Task prompt:
Where does the string "Fermi" appear in the material? Copy each line that holds it.

Input material:
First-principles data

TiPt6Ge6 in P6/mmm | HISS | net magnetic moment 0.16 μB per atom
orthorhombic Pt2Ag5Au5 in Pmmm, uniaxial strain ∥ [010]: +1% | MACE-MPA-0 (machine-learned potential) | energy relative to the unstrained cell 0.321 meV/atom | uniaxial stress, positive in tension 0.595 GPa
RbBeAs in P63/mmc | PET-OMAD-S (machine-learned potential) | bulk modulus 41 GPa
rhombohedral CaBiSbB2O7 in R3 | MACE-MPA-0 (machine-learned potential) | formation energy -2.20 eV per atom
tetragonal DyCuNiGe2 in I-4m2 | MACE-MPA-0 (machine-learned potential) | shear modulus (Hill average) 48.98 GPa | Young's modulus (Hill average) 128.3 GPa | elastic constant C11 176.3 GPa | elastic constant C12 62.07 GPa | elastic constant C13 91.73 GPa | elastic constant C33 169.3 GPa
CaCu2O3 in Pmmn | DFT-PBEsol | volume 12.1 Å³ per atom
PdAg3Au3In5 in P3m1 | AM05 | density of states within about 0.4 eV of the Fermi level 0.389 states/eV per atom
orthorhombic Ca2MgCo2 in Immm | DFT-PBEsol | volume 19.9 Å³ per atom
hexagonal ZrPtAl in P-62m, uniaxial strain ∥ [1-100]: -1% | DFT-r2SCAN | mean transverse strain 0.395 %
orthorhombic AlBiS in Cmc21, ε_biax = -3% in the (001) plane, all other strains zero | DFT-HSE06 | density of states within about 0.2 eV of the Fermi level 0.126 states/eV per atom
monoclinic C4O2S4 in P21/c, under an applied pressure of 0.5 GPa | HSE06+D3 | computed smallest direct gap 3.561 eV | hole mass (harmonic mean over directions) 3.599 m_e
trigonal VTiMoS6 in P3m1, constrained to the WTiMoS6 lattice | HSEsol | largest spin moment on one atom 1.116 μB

Your response:
PdAg3Au3In5 in P3m1 | AM05 | density of states within about 0.4 eV of the Fermi level 0.389 states/eV per atom
orthorhombic AlBiS in Cmc21, ε_biax = -3% in the (001) plane, all other strains zero | DFT-HSE06 | density of states within about 0.2 eV of the Fermi level 0.126 states/eV per atom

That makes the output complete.